Work item: Produce word for word the lines of the data below running from the one that has "DFT-r2SCAN gives a neutral indium" to the one that has "DFT-r2SCAN gives a neutral Mg-on-Ba", inclusive, and no others.
Start of Available records
First-principles data

DFT-r2SCAN gives a neutral indium monovacancy (VIn) (site 2 of 5) in In5NP4 [#8] (cell size N_atoms = 30) a mean outward shift of the defect site's first shell of neighbours of -0.261 Å and a largest shift of a host atom of 0.276 Å.
r2SCAN+D3(BJ) predicts that a neutral Hf vacancy in HfTiSnS6 [P3m1] (36-atom cell) has a mean outward shift of the defect site's first shell of neighbours of -0.004 Å and a largest shift of a host atom of 0.119 Å.
DFT-r2SCAN gives a neutral Mg-on-Ba antisite in BaSrMg2Si2 [P4mm] (24-atom cell) a mean outward shift of the defect site's first shell of neighbours of -0.026 Å and a largest shift of a host atom of 0.132 Å.
DFT-r2SCAN predicts that neutral antisite silver on the copper sublattice (AgCu) in AgCuIn4 [#66] (cell size N_atoms = 36) has a mean outward shift of the defect site's first shell of neighbours of 0.065 Å and a largest shift of a host atom of 0.076 Å.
End of Available records
The completed task:
DFT-r2SCAN gives a neutral indium monovacancy (VIn) (site 2 of 5) in In5NP4 [#8] (cell size N_atoms = 30) a mean outward shift of the defect site's first shell of neighbours of -0.261 Å and a largest shift of a host atom of 0.276 Å.
r2SCAN+D3(BJ) predicts that a neutral Hf vacancy in HfTiSnS6 [P3m1] (36-atom cell) has a mean outward shift of the defect site's first shell of neighbours of -0.004 Å and a largest shift of a host atom of 0.119 Å.
DFT-r2SCAN gives a neutral Mg-on-Ba antisite in BaSrMg2Si2 [P4mm] (24-atom cell) a mean outward shift of the defect site's first shell of neighbours of -0.026 Å and a largest shift of a host atom of 0.132 Å.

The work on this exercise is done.